### WHAT IS REQUIRED
Return the following from the records below: each line, word for word, starting with the line that contains "dimensions) 1.46 eV" and going on through the line that contains "1]) 0.59 eV", with nothing outside that range.

Stored dataset items:
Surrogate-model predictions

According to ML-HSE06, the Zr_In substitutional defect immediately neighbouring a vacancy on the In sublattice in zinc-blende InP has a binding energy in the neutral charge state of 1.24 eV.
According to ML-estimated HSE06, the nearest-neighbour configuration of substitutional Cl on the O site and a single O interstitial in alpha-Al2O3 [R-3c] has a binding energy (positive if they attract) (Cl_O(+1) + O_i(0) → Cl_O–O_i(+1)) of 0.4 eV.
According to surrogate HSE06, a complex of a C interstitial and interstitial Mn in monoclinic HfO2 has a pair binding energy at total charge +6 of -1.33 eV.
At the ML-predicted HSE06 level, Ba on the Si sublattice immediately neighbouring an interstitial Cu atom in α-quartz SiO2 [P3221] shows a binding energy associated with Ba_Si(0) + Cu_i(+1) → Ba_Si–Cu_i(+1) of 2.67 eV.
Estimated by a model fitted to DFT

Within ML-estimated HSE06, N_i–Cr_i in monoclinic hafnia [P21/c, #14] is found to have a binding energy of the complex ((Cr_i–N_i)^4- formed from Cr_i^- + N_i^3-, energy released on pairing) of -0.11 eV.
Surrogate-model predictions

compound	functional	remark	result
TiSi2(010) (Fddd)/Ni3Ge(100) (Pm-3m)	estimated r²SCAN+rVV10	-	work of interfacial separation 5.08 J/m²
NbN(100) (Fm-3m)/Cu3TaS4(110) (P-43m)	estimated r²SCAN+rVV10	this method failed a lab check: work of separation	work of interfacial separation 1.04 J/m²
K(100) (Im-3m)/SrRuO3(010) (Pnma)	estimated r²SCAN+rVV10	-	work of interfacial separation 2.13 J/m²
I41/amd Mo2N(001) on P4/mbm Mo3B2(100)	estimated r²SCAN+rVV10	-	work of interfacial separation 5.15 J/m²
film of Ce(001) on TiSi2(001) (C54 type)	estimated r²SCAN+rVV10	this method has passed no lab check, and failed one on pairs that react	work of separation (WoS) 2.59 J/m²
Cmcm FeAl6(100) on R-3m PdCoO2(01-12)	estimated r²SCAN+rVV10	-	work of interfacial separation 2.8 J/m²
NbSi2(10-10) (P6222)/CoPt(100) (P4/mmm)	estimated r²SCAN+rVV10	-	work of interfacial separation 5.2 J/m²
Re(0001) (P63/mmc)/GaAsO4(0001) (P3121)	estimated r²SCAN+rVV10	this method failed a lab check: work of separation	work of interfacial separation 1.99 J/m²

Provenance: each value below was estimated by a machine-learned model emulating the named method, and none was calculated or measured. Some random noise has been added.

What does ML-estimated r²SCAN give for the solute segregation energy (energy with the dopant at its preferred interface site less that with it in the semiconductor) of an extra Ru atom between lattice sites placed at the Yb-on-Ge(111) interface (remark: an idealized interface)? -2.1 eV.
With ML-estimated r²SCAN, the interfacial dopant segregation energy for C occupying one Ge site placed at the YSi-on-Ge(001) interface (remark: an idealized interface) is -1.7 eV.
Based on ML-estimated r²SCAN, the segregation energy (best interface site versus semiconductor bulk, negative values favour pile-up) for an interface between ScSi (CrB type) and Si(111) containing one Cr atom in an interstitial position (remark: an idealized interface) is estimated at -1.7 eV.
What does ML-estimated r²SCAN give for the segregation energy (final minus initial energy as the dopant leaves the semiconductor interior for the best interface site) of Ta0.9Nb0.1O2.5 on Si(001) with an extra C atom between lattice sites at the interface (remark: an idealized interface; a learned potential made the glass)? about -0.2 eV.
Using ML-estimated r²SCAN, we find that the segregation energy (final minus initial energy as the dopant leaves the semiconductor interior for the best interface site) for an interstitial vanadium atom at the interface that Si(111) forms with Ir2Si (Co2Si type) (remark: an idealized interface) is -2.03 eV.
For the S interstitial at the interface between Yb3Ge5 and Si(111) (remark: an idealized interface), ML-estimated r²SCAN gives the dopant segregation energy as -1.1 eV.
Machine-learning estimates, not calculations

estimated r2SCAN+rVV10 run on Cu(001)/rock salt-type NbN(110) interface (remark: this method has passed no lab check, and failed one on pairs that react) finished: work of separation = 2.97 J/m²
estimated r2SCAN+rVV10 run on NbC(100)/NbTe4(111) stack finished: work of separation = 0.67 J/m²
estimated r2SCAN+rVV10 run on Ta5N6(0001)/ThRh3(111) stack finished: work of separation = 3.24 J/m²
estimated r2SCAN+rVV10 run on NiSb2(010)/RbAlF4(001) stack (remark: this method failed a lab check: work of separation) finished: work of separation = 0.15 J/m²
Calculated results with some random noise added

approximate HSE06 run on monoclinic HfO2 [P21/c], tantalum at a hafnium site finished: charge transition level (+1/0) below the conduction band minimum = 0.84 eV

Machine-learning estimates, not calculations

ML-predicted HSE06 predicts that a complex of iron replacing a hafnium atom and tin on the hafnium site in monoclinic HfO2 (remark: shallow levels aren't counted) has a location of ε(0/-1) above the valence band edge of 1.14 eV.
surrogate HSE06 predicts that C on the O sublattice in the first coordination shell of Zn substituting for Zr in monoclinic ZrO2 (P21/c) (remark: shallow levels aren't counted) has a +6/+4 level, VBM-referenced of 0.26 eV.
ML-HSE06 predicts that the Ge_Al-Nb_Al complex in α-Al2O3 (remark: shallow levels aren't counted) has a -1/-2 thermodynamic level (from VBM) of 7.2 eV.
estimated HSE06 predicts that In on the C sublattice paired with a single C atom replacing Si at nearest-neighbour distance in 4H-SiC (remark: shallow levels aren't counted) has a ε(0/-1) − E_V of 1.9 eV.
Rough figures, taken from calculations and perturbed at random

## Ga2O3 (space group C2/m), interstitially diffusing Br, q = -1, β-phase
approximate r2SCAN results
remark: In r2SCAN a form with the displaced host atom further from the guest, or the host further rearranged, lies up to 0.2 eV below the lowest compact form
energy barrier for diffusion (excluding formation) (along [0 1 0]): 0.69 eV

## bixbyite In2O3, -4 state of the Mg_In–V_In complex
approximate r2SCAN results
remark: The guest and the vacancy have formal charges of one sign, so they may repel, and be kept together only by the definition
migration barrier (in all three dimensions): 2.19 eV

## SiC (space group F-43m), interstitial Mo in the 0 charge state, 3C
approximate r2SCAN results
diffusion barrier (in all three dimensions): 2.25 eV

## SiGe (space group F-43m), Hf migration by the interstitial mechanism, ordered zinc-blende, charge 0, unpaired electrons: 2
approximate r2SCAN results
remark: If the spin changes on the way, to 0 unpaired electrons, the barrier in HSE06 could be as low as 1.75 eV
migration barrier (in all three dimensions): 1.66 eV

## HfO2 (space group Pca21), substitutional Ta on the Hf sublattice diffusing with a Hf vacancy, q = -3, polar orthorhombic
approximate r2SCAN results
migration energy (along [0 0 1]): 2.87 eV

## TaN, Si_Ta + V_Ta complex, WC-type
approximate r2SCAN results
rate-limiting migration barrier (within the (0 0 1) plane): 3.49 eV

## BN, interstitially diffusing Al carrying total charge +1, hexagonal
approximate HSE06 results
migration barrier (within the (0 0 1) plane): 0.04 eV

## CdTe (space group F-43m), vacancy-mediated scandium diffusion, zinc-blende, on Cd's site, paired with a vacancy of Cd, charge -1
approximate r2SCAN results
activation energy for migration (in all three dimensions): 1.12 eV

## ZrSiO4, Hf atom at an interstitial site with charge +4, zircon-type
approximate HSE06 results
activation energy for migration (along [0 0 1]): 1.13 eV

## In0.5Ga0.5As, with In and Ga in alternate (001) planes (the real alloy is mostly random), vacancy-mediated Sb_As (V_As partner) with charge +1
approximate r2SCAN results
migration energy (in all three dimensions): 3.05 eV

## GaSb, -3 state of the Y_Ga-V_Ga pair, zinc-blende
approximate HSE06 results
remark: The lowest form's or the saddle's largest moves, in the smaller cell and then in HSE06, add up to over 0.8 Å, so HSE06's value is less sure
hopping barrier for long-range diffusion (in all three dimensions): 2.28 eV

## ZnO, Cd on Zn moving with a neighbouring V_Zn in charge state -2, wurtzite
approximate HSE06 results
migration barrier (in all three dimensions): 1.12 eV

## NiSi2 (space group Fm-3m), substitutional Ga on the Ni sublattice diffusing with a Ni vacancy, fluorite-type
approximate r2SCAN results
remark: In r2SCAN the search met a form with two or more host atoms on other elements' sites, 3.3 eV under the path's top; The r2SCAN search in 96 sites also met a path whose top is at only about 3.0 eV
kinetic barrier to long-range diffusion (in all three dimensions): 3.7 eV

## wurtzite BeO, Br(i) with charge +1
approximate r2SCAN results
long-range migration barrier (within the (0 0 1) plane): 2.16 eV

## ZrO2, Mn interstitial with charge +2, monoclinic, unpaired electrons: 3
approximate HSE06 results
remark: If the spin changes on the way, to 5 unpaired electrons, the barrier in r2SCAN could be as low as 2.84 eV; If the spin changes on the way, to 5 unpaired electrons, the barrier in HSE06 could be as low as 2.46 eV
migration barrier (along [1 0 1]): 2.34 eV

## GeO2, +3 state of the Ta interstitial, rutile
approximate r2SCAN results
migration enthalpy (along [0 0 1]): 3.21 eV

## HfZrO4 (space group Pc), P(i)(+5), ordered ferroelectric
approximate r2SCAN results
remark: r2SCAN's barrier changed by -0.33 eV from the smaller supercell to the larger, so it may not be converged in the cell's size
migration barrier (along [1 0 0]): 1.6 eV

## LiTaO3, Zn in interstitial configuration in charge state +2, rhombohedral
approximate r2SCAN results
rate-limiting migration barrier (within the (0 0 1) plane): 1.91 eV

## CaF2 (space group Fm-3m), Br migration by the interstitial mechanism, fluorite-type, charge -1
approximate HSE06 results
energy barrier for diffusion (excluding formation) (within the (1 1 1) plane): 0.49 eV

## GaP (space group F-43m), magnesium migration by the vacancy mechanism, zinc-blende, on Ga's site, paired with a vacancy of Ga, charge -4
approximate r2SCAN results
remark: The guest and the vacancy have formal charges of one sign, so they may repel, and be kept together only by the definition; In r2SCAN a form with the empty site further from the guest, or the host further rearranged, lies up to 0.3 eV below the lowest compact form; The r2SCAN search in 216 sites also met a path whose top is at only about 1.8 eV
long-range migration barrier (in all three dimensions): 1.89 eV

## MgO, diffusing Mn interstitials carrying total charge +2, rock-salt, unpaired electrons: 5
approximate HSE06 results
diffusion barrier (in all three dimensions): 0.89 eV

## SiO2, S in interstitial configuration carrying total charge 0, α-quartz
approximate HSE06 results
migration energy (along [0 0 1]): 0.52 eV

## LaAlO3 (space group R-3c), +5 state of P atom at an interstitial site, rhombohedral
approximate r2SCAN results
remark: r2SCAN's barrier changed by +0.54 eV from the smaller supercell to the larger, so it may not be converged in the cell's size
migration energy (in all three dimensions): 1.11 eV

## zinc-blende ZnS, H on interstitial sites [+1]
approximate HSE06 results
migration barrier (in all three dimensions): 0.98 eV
---
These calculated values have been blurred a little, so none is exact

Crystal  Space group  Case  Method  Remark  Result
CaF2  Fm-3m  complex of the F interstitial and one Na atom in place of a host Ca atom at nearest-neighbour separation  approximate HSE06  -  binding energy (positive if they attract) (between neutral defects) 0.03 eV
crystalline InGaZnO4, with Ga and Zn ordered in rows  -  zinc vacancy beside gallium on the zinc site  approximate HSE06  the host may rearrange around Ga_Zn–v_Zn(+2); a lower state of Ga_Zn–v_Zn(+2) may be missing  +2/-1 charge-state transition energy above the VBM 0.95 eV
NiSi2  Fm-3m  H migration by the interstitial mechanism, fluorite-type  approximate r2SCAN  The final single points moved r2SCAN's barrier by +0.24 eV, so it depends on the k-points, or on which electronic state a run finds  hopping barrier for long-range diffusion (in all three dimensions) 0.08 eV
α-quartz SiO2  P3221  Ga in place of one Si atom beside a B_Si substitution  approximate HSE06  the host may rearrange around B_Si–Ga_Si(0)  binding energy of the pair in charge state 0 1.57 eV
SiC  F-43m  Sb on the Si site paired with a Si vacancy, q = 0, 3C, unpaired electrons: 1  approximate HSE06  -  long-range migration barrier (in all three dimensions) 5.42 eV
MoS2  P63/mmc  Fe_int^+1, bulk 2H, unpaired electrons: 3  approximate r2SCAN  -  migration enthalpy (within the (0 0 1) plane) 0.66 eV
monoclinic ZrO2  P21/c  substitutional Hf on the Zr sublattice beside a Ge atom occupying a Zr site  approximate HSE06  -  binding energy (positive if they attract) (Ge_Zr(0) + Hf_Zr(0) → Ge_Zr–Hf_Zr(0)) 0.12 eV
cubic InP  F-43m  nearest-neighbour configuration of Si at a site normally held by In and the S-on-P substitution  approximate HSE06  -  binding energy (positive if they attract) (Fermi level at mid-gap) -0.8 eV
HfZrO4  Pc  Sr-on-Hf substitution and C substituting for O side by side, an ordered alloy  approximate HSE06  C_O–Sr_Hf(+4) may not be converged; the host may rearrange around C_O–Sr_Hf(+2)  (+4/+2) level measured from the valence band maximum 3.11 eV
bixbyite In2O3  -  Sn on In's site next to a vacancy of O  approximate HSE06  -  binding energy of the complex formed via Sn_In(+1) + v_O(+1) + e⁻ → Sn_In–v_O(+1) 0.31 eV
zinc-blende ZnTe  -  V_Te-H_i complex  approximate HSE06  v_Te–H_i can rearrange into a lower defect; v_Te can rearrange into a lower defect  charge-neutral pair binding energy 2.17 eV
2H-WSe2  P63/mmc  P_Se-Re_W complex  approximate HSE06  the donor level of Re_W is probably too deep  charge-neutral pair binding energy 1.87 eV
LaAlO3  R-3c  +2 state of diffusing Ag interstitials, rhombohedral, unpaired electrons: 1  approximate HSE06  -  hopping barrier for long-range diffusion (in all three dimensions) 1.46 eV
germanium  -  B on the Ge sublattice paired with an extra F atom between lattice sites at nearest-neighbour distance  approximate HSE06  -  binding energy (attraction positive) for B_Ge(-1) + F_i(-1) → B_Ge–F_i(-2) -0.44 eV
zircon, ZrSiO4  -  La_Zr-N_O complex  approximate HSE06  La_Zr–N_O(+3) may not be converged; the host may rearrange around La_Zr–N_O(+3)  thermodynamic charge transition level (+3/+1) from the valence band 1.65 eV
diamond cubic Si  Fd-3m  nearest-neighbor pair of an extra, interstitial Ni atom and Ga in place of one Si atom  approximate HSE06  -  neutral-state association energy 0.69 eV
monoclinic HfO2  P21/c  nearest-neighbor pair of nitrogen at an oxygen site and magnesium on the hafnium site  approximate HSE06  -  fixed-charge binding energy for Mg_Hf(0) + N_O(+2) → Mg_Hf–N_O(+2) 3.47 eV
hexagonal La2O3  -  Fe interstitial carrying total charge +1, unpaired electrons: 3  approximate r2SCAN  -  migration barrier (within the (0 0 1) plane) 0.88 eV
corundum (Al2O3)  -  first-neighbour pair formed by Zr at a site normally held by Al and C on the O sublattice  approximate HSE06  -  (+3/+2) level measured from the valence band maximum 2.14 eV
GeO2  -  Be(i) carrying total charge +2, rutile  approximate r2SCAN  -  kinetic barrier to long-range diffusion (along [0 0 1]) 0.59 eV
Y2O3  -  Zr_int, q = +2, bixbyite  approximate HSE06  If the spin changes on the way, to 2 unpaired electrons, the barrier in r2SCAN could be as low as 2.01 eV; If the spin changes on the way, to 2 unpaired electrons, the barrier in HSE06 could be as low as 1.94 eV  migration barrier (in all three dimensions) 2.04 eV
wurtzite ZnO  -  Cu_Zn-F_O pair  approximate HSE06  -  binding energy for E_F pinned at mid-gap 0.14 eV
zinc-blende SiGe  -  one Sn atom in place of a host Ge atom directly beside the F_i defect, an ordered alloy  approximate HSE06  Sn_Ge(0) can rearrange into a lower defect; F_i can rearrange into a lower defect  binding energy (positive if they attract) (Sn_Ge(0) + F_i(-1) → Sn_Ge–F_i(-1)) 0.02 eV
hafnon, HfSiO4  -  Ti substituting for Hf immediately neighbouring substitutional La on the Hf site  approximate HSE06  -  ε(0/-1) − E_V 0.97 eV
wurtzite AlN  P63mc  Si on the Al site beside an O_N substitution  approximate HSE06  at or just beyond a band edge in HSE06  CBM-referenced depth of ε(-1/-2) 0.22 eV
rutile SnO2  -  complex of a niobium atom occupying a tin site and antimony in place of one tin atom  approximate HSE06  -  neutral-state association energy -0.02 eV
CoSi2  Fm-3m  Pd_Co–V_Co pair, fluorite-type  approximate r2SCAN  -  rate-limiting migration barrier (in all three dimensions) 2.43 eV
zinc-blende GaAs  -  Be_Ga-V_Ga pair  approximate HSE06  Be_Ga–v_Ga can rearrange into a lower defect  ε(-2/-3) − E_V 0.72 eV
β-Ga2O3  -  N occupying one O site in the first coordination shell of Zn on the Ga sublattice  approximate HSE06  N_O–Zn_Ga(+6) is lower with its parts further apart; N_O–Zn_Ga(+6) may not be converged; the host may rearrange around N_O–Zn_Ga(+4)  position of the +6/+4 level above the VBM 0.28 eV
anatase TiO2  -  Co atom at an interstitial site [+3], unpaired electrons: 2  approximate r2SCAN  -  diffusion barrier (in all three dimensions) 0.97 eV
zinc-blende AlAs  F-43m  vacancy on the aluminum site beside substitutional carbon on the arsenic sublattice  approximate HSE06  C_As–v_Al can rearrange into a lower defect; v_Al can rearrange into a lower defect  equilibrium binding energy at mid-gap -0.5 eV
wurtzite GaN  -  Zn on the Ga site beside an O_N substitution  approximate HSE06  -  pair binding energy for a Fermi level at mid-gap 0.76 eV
* * *
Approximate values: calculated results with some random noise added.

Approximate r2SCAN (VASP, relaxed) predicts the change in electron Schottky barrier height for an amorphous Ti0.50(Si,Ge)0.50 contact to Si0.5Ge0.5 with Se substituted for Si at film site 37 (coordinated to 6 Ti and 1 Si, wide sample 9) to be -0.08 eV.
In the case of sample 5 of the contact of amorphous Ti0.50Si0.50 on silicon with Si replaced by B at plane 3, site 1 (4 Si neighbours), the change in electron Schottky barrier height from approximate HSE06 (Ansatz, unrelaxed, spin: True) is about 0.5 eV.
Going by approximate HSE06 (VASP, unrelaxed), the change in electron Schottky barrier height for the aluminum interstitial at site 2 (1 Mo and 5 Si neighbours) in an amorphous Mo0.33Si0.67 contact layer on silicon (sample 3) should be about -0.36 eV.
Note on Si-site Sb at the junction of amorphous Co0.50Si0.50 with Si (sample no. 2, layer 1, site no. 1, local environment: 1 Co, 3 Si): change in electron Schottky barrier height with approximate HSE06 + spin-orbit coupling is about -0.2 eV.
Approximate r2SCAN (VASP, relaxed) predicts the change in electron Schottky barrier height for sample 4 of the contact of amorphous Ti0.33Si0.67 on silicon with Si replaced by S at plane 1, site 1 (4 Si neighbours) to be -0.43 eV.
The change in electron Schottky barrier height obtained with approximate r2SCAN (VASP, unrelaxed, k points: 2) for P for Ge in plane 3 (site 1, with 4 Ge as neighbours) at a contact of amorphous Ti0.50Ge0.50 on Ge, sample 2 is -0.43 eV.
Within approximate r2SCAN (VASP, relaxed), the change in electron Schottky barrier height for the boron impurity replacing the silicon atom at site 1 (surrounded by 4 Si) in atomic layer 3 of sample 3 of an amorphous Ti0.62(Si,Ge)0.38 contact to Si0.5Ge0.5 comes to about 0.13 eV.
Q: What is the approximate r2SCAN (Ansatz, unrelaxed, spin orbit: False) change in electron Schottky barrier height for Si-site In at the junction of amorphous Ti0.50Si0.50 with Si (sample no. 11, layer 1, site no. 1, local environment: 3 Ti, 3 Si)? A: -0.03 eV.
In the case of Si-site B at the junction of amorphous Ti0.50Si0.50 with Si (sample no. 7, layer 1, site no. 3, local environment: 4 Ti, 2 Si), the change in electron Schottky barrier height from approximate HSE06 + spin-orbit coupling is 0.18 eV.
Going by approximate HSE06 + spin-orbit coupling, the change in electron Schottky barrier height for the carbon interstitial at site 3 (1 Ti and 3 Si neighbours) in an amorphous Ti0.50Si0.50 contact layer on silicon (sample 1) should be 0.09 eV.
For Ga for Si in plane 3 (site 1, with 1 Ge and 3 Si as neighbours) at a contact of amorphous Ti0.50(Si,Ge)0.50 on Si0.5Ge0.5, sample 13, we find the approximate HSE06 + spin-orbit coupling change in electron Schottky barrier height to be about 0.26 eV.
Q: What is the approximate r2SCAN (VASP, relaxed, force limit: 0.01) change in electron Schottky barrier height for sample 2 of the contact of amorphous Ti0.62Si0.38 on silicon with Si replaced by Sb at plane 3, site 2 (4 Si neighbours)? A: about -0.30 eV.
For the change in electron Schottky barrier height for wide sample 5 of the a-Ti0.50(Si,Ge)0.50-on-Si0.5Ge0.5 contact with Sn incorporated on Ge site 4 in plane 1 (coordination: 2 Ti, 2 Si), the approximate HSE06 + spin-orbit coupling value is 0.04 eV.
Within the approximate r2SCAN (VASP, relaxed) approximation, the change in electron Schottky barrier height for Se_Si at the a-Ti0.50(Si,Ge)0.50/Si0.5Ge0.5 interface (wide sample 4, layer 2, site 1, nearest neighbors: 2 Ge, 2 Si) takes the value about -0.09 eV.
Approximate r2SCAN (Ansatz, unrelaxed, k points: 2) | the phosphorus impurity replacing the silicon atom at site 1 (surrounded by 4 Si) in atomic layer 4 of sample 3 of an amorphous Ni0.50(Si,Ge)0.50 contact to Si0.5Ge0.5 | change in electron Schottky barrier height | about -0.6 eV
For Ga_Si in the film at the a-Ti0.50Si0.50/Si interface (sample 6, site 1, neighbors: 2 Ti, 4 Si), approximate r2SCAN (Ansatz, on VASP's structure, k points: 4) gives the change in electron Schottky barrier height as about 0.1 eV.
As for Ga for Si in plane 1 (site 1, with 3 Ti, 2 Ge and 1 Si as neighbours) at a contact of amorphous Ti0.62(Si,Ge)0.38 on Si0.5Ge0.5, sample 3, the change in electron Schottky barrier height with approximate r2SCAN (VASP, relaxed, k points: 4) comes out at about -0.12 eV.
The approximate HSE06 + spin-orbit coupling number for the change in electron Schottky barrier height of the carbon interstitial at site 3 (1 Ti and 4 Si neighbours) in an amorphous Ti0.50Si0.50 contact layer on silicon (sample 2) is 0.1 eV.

### TASK OUTPUT
LaAlO3  R-3c  +2 state of diffusing Ag interstitials, rhombohedral, unpaired electrons: 1  approximate HSE06  -  hopping barrier for long-range diffusion (in all three dimensions) 1.46 eV
germanium  -  B on the Ge sublattice paired with an extra F atom between lattice sites at nearest-neighbour distance  approximate HSE06  -  binding energy (attraction positive) for B_Ge(-1) + F_i(-1) → B_Ge–F_i(-2) -0.44 eV
zircon, ZrSiO4  -  La_Zr-N_O complex  approximate HSE06  La_Zr–N_O(+3) may not be converged; the host may rearrange around La_Zr–N_O(+3)  thermodynamic charge transition level (+3/+1) from the valence band 1.65 eV
diamond cubic Si  Fd-3m  nearest-neighbor pair of an extra, interstitial Ni atom and Ga in place of one Si atom  approximate HSE06  -  neutral-state association energy 0.69 eV
monoclinic HfO2  P21/c  nearest-neighbor pair of nitrogen at an oxygen site and magnesium on the hafnium site  approximate HSE06  -  fixed-charge binding energy for Mg_Hf(0) + N_O(+2) → Mg_Hf–N_O(+2) 3.47 eV
hexagonal La2O3  -  Fe interstitial carrying total charge +1, unpaired electrons: 3  approximate r2SCAN  -  migration barrier (within the (0 0 1) plane) 0.88 eV
corundum (Al2O3)  -  first-neighbour pair formed by Zr at a site normally held by Al and C on the O sublattice  approximate HSE06  -  (+3/+2) level measured from the valence band maximum 2.14 eV
GeO2  -  Be(i) carrying total charge +2, rutile  approximate r2SCAN  -  kinetic barrier to long-range diffusion (along [0 0 1]) 0.59 eV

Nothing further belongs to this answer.